> _Your instructions_
When a line of the records contains "spin", copy it.

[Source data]

Calculated properties

| compound | space group | system | functional | remark | result |
|---|---|---|---|---|---|
| a-Si3N4 with an areal density of 4.3 per nm² for NH2 and 4.3 per nm² for NH | - | reaction N-H* + Ru(EtCp)(NC4H4) → N-Ru(EtCp)* + pyrrole (Ru(EtCp)(NC4H4) = (ethylcyclopentadienyl)(pyrrolyl)ruthenium) at a full inhibitor layer of acetic acid (bound by AcOH + NH2* → C2H3O2* + NH3; 4.3 per nm²), less one molecule per cell,, 1.16 nm² slab cell, gas phase at 10 Pa | transition-state theory on ωB97M-V//r²SCAN+rVV10 | not checked against measurements; its edge-sharing tetrahedra may be unusually reactive; one patch of a glass that a learned potential made; the slab has a lower form; with estimated vibrations | log10 of the net rate per site in s⁻¹, ignoring competing reactions (150 °C) -20.7; log10 of the net rate per site in s⁻¹, ignoring competing reactions (250 °C) -16.0; log10 of the net rate per site in s⁻¹, ignoring competing reactions (350 °C) -12.8 |
| amorphous Ga2O3 | - | O atom (bonded to 3 Ga; 3.48 Å from the defect) at interstitial H (charge -1; as H on metal; nearest metals Ga at 1.6 Å, Ga at 2.5 Å, Ga at 2.6 Å, Ga at 2.8 Å and Ga at 3.7 Å) | r²SCAN | such values missed their lab check; a learned potential made the glass; usually not the lowest form at this charge; includes a lasting rearrangement of the glass | quadrupole coupling C_Q of ¹⁷O 5.21 MHz; field-gradient asymmetry η 0.32 |
| amorphous In-Ga-Zn-O (In:Ga:Zn = 1:3:6) | - | Zn atom (neighbours O at 1.94, 1.95, 1.98 and 2.18 Å; nearest metal Ga at 2.78 Å; 2.96 Å from the defect) at interstitial H (charge 0; as H on metal; nearest metals Zn at 1.8 Å, Ga at 2.8 Å, Zn at 2.9 Å, Zn at 3.0 Å and Zn at 3.2 Å) | HSE06 on r²SCAN geometries | a learned potential made the glass; the structure isn't a minimum in HSE06; the isotropic part lacks core polarization; this form is never the stable one in HSE06 | isotropic ⁶⁷Zn hyperfine coupling -4.8 MHz; principal ⁶⁷Zn hyperfine value (smallest in size) -4.7 MHz; principal ⁶⁷Zn hyperfine value (middle in size) -4.8 MHz; principal ⁶⁷Zn hyperfine value (largest in size) -4.8 MHz |
| fourth transition state in the aqueous cleavage of the Si-O bond of Si(OH)F2-OSiH3 (a cluster model of SiO2) by HF2⁻ | - | 6 further explicit waters, etchant at 1 mol/L, associative path; at this point: Si-O breaks | ωB97M-V/SMD//B3LYP-D4 | - | Si-O Wiberg bond order (bond to the leaving group) 0.12; intrinsic atomic orbital charge on the central Si 2.01 e; intrinsic atomic orbital charge on the leaving O -0.87 e |
| reaction Rh(PF3)3* → Rh(PF3)2* + PF3* on Si-terminated MnP-type RhSi(011) (axes b < a < c) | - | - | r²SCAN+rVV10//rev-vdW-DF2 | the same calculation in rev-vdW-DF2 missed its lab check | activation barrier from the adsorbed reactant 0.75 eV |
| polar orthorhombic (Pca21) Hf0.75Zr0.25O2 with Sc on 6.25% of the cation sites and compensating vacancies on 1.56% of the O sites | - | stress-free, one quasi-random Hf23Zr7Sc2O63 cell | r²SCAN+rVV10 | not checked against measurements | Hill bulk modulus 222 GPa; Hill shear modulus 111 GPa |
| bare ruthenium(0001) | - | bis(ethylcyclopentadienyl)ruthenium adsorbed on a full inhibitor layer of 1-hexyne (bound by BuCCH → C6H9* + ½ H2; 6.3 per nm²), 1.57 nm² slab cell, gas phase at 10 Pa | transition-state theory on r²SCAN+rVV10 | not checked against measurements; with estimated vibrations | log10 of the equilibrium fractional coverage by the intact molecule, ignoring reactions (250 °C) -9.5 |
| (100) face of β-ZrF4 | - | reaction Zr* + 4 F* + 2 PMe3(g) → Zr vacancy + ZrF4(PMe3)2(g) at a top Zr atom (originally bonded to 6 F), lateral cell area of 1.54 nm² | RPBE//r²SCAN+rVV10 | not checked against measurements | overall reaction energy per atom removed -0.01 eV |
| otherwise H-terminated Si(110) | - | reaction H2Se(g) → SeH* + H* (dissociative adsorption) at two bonded surface atoms (bare Si and bare Si), 1.25 nm² slab cell | r²SCAN+rVV10 | this method missed its lab check on barriers | activation barrier (from the adsorbed state) 0.05 eV; transition-state energy (relative to the separated reactants) -0.80 eV; reverse barrier 2.09 eV |
| free-standing Hf0.5Zr0.5O2 slab (parent phase: tetragonal P42/nmc, orientation: (112), cation layers: 8) | - | Miller indices referred to a 3.6 × 3.6 × 5.2 Å cell, alternating Hf and Zr planes, 3 HCl adsorbed per 37 Å² cell on each surface | LDA on r²SCAN+rVV10 geometries | not checked against measurements; it may have no barrier to the lower form; only metastable | surface energy (mean of both faces, relative to the crystal and free HCl at 0 K) -0.58 J/m2; energy relative to the bulk monoclinic (P21/c) phase and free HCl at 0 K -82.5 meV per cation |
| amorphous In-Ga-Zn-O (In:Ga:Zn = 2:2:1) | - | O atom (of a hydroxyl; neighbours Zn at 2.08 Å (which has 4 O), Zn at 2.08 Å (5 O), In at 2.18 Å (5 O); H at 0.988 Å; 0.99 Å from the defect) at interstitial H (charge +1; as a hydroxyl; nearest metals Zn at 2.5 Å, Zn at 2.6 Å, Ga at 2.7 Å, In at 2.7 Å and In at 2.9 Å) | r²SCAN ΔSCF | a learned potential made the glass; without the cell's charged background, about 0.2 eV higher per unit of positive charge | core-level O 1s binding-energy shift (relative to its element's mean in the defect-free film) 1.38 eV |
| gaseous InCl(OMe) | - | name: chloro(methoxo)indium | ωB97X-D3(BJ) | - | Hirshfeld charge on the In atom 0.55 e; Hirshfeld charge on the Cl atom -0.28 e; Hirshfeld charge on the methoxo ligand -0.27 e; Hirshfeld spin population on the In atom 0.65; Hirshfeld spin population on the Cl atom 0.14; Hirshfeld spin population on the methoxo ligand 0.21 |
| amorphous In-Ga-Zn-O (In:Ga:Zn = 1:2:1) | - | O atom (neighbours Ga at 1.86 Å (which has 5 O), In at 2.08 Å (5 O), In at 2.08 Å (5 O)), no defects, quench #2, broadening = 1 eV, energy calibrated to expt. ZnO peak | r²SCAN with half a core hole | not checked against measurements; a learned potential made the glass | peak cross-section of the O K-edge absorption (1st of 4 peaks) 0.90 Mb; peak cross-section of the O K-edge absorption (2nd of 4 peaks) 0.83 Mb; peak cross-section of the O K-edge absorption (3rd of 4 peaks) 0.82 Mb; peak cross-section of the O K-edge absorption (4th of 4 peaks) 0.48 Mb |
| single W adatom on Cu(111) with Zn in a quarter of its top layer | - | - | RPBE | the same calculation in r2SCAN+rVV10 missed its lab check on metal adatoms; the added element's arrangement is assumed | adsorption energy from the free atom (negative if bound) -2.708 eV |
| a single Ru adatom on bare NiAl(110) | - | - | rev-vdW-DF2 | the same calculation in r2SCAN+rVV10 missed its lab check on metal adatoms | adsorption energy from the free atom (negative if bound) -4.798 eV |
| gaseous Sn(OH)(dmap) | - | name: (1-dimethylamino-2-propoxo)(hydroxo)tin | binary-encounter-Bethe (BEB) theory on Hartree-Fock orbitals with an ωB97M-V threshold | not checked against measurements | electron-impact ionization rate coefficient (Maxwellian electrons, kT = 2 eV) 6.2e-16 m³/s; electron-impact ionization rate coefficient (Maxwellian electrons, kT = 3 eV) 4.4e-15 m³/s; electron-impact ionization rate coefficient (Maxwellian electrons, kT = 5 eV) 2.7e-14 m³/s; electron-impact ionization rate coefficient (Maxwellian electrons, kT = 10 eV) 1.4e-13 m³/s |
| SiHF adsorbed on Si-terminated Mo5Si3(110) | - | - | rev-vdW-DF2 | - | net Bader charge on the adsorbate -0.13 e; work function change on adsorption (one adsorbate per 1.01 nm²) 0.32 eV; highest harmonic wavenumber of the adsorbate 2080 cm-1 |
| bond-breaking step MoO2Br2* → MoO2Br* + Br* on silicon-precovered molybdenum (110), 10.7 Si nm⁻² | - | simulation cell of 1.12 nm² in the surface plane | optB88-vdW//rev-vdW-DF2 | the same calculation in rev-vdW-DF2 missed its lab check on clean surfaces' barriers; an adsorbed state may be short-lived; no saddle, as the path falls straight to the products; the top lies below the separated reactants or products | energy of the proposed path's top above the adsorbed reactant -0.05 eV |
| CrB-type CaSi | - | DFT-r2SCAN optimised structure, c0 < a0 < b0 | HSE06 + Boltzmann transport with a constant relaxation time | the same calculation in r2SCAN missed its lab check on Hall coefficients for a constant mean free path; the mean Hall coefficient's sign depends on the scattering that is assumed; so anisotropic that a polycrystal's value can lie far from the mean | ordinary weak-field Hall coefficient at 295 K (negative if electron-like) (field along a) -7.52 ×10⁻¹⁰ m³/C; ordinary weak-field Hall coefficient at 295 K (negative if electron-like) (field along b) 17.5 ×10⁻¹⁰ m³/C; ordinary weak-field Hall coefficient at 295 K (negative if electron-like) (field along c) 6.85 ×10⁻¹⁰ m³/C; ordinary weak-field Hall coefficient at 295 K (negative if electron-like) (averaged over directions) 5.60 ×10⁻¹⁰ m³/C |
| N_O in amorphous In-Ga-Zn-O (In:Ga:Zn = 2:3:1) | - | on a host O site, original nearest neighbours Ga (1.86 Å), Ga (2.06 Å), In (2.20 Å) and In (2.23 Å) | HSE06 | a learned potential made the glass; not checked against measurements, and a related check on crystals missed; a single hole may be bound too weakly; one site in one model | transition level below conduction band (+1/0) 0.89 eV; transition level below conduction band (0/-1) 1.50 eV; transition level above valence band (+1/0) 1.94 eV; transition level above valence band (0/-1) 1.33 eV |
| polar orthorhombic ZrO2 (space group Pca2_1) with 12.5% of the cations replaced by Al and 12.5% by Nb | - | mechanically free, single Zr24Al4Nb4O64 SQS, monodomain, long axis as 1, polarization as 3, sign of P taken from the fluorite reference | PBEsol | not checked against measurements; uncertain, as one strain is very soft | piezoelectric constant d33 -3.0 pm/V; piezoelectric constant d31 -10.8 pm/V; piezoelectric constant d32 -2.3 pm/V; piezoelectric constant d15 -11.0 pm/V; piezoelectric constant d24 10.0 pm/V |
| gas-phase reaction [PbMe2]2 → 2 PbMe2 | - | - | CCSD(T)//PBE0-D3(BJ) | not checked against measurements | dissociation enthalpy at 298 K 54.6 kJ/mol |
| gas-phase dissociation SbO(OH)2⁺ (rearranged) → SbO(OH)⁺ + OH | - | - | ωB97M-V//ωB97X-D3(BJ) | not checked against measurements | dissociation energy at 0 K 2.44 eV |
| Ir(cyclo[CCH2CH2CHCHCH2CH2CH])(acac) adsorbed on Ir(111) | - | acac: acetylacetonate | rev-vdW-DF2 | - | net Bader charge on the adsorbate 0.09 e; work function change on adsorption (one adsorbate per 1.61 nm²) -1.40 eV; highest harmonic wavenumber of the adsorbate 3050 cm-1 |
| cubic Cu3AsS4 | P-43m | at the r2SCAN equilibrium geometry | r²SCAN + SOC + Boltzmann transport with a constant mean free path | the same calculation in r2SCAN missed its lab check; the mean Hall coefficient's sign depends on the scattering that is assumed | ordinary weak-field Hall coefficient at 295 K (negative if electron-like) 9.76 ×10⁻¹⁰ m³/C |
| ionizing electron collision that splits a free ReI molecule to give I + Re⁺ + 2e | - | - | r²SCAN-D4//ωB97X-D3(BJ) | not checked against measurements; includes a large, rough spin-orbit shift; a ground state's spin is unsure | thermochemical threshold energy at 0 K 9.89 eV |
| gaseous ZnH(NEt2) | - | name: (diethylamido)hydridozinc | binary-encounter-Bethe (BEB) theory on Hartree-Fock orbitals with an ωB97M-V threshold | not checked against measurements | peak total electron-impact ionization cross section 16.1 Å²; electron energy at the peak of the ionization cross section 78 eV |
| monoclinic (P21/c) ZrO2 | - | stress-free | r²SCAN+rVV10 | not checked against measurements | mean optical permittivity 4.89 |
| amorphous In-Ga-Zn-O (In:Ga:Zn = 2:1:1) | - | O atom (bonded to 1 In and 3 Zn at 1.92 to 2.13 Å), undefected host, quenched structure no. 7 | r²SCAN with semicore states | such values missed their lab check; a learned potential made the glass | quadrupole coupling C_Q of ¹⁷O -2.64 MHz |
| gas-phase reaction Nb2Cl10 → 2 NbCl5 | - | - | optB88-vdW//PBE0-D3(BJ) | not checked against measurements | dissociation enthalpy at 298 K 48.1 kJ/mol |
| cubic Y3PbC | Pm-3m | at the r2SCAN equilibrium geometry | HSE06 | - | mean Fermi velocity 5.15 ×10⁵ m/s |
| amorphous In-Ga-Zn oxide (In:Ga:Zn = 1:3:2) | - | O atom (of those within 4 Å) whose 1s level changes most at an O vacancy (charge +2) | LAK with a full core hole on r²SCAN geometries | such values missed their lab check; a learned potential made the glass; some sites include a lasting rearrangement of the glass | scatter (1σ) of the shift of the centroid of the O K-edge absorption (over 16 sites) 0.28 eV; shift of the centroid of the O K-edge absorption (relative to the same atom without the defect, mean over the 5 sites where it's bonded to 2 Ga and 1 Zn) -0.10 eV; shift of the centroid of the O K-edge absorption (relative to the same atom without the defect, mean over the 3 sites where it's bonded to 3 Ga) -0.03 eV; shift of the centroid of the O K-edge absorption (relative to the same atom without the defect, mean over the 3 sites where it's bonded to 1 In, 2 Ga and 1 Zn) -0.16 eV |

Computed values

compound & case & method & dipole moment [D] \\
\hline
gaseous Si(OMe)2(OEt) & name: ethoxodimethoxosilicon & ωB97M-V without VV10//ωB97X-D3(BJ) & 0.37 \\
gaseous Ga(C2H5)2(CH3O) & - & ωB97X-D3(BJ) & 1.67 \\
{"formula": "amorphous SiO2 with 4.1 OH groups/nm²", "case": "intact adsorbed BH3, θ = 0.69 nm⁻²", "xc": "r2SCAN on r2SCAN+rVV10 geometries", "remark": "one small patch, and a learned potential made the glass; the surface is metastable, as it has a lower form; at best metastable, as a reacted form is lower", "vacuum level with the adsorbate relative to that of the adsorbate-free surface [eV]": 0.51}
{"formula": "amorphous Al2O3 with 7.2 OH groups/nm²", "case": "intact adsorbed RuCpEt(CO)2, θ = 0.90 nm⁻²", "xc": "r2SCAN on r2SCAN+rVV10 geometries", "remark": "one small patch, and a learned potential made the glass; the surface is metastable, as it has a lower form", "vacuum level with the adsorbate relative to that of the adsorbate-free surface [eV]": -0.43}
{"formula": "Si(100)-(2×1), with one H on each dimer atom", "case": "adsorbed product of the step Si-H* + ZrCl4 → Si-ZrCl3* + HCl, coverage 0.85 per nm²", "xc": "r2SCAN on r2SCAN+rVV10 geometries", "remark": "the product may have lower forms", "vacuum level with the adsorbate relative to that of the adsorbate-free surface [eV]": 0.15}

When substitutional gadolinium on the gallium site in GaN (neutral) is calculated with DFT-PBEsol (remark: from a small supercell, whose images affect the defect strongly), the Gd-N bond length (3 nearest N atoms) is 2.18 angstrom, the harmonic gadolinium–nitrogen stretch constant for the 3 closest nitrogen atoms is 11.7 eV/Å², the d(Gd–N) for the 4th nearest N atom is 2.21 angstrom and the Gd–N stretching force constant for the 4th nearest N atom is 10.1 eV/Å².

We ran r2SCAN-D4//ωB97X-D3(BJ) on the gas-phase reaction e + ZrF2(OH)2 → ZrF(OH)2 + F⁺ + 2e (remark: not checked against measurements) and found that its 0 K thermochemical limit for the reaction is 24.20 eV.

We ran transition-state theory on CCSD(T)//PBE0-D3(BJ) on the gas-phase reaction SnMe4 + H2O → SnMe3(OH) + CH4 (remark: not checked against measurements; the barrier from the reactants' complex may be much higher) and found that its log10 of the rate per molecule in s⁻¹ at a co-reactant partial pressure of 100 Pa and 200 °C is -13.3, its log10 of the rate per molecule in s⁻¹ at a co-reactant partial pressure of 100 Pa and 300 °C is -10.3 and its log10 of the rate per molecule in s⁻¹ at a co-reactant partial pressure of 100 Pa and 400 °C is -8.2.

We ran a mean-field microkinetic model on optB88-vdW//rev-vdW-DF2 (worse than guessing on published processes) on thermal ALD of CoAl on Al/Co-terminated CoAl(110) using Co(CH2CHCH2)(CO)3, Al(CH3)3 and H2 in sequence (doses: 10 Pa for 2 s then 100 Pa for 10 s then 100 Pa for 10 s, with 5 s purges) (remark: this model missed its lab check; growth from the precursor alone may be false; the model has no sink for the precursor's carbon, so any that stays limits growth; unlimited, CVD-like growth from an endless supply of gas, off the film's composition, with solid C favoured; the amount may depend on the film's assumed reach; the co-reactant alone keeps depositing its own metal) and found that its net areal density of Al atoms added per cycle at 400 °C is 28 atoms/nm² and its net areal density of Co atoms added per cycle at 400 °C is 4.6 atoms/nm².

When dissociative electron attachment to gas-phase WOI2 yielding WI2⁻ + O is calculated with PBE0-D3(BJ)//ωB97X-D3(BJ) (remark: not checked against measurements), the 0 K thermochemical limit for the reaction is 5.10 eV.

When a Si-centred dangling bond with O₂Si back-bonds near the interface of SiO2 on Si(001), model #2 (0.9 Å into the amorphous SiO2 from interface 1, total charge +1, reaction: Si-H + H in a bond of the channel → bare Si + H2) is calculated with hybrid DFT (HSE06) (remark: one path at one site in one model; the bonds that change differ from those named; this method missed its lab check), the forward energy barrier is 1.40 eV.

[r²SCAN] amorphous Fe70B21P9 (at.%) (remark: a learned potential made the glass): density = 7.032 g/cm^3, average atomic coordination = 11.9, mean bond length = 2.450 Å, energy of formation = -0.0677 eV atom⁻¹
[r²SCAN] amorphous Mo72Ni28 (remark: a learned potential made the glass): density = 9.837 g/cm^3, average atomic coordination = 12.6, mean bond length = 2.765 Å, energy of formation = 0.224 eV atom⁻¹
[r²SCAN+rVV10] amorphous Si0.69La0.21Al0.1O0.74N0.74 (remark: a learned potential made the glass): density = 3.826 g/cm^3, E = 135 GPa, mean cationic coordination number ⟨CN⟩ = 4.69, mean bond length = 1.998 Å, energy of formation = -2.20 eV atom⁻¹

> _Answer to the exercise_
| gaseous InCl(OMe) | - | name: chloro(methoxo)indium | ωB97X-D3(BJ) | - | Hirshfeld charge on the In atom 0.55 e; Hirshfeld charge on the Cl atom -0.28 e; Hirshfeld charge on the methoxo ligand -0.27 e; Hirshfeld spin population on the In atom 0.65; Hirshfeld spin population on the Cl atom 0.14; Hirshfeld spin population on the methoxo ligand 0.21 |
| ionizing electron collision that splits a free ReI molecule to give I + Re⁺ + 2e | - | - | r²SCAN-D4//ωB97X-D3(BJ) | not checked against measurements; includes a large, rough spin-orbit shift; a ground state's spin is unsure | thermochemical threshold energy at 0 K 9.89 eV |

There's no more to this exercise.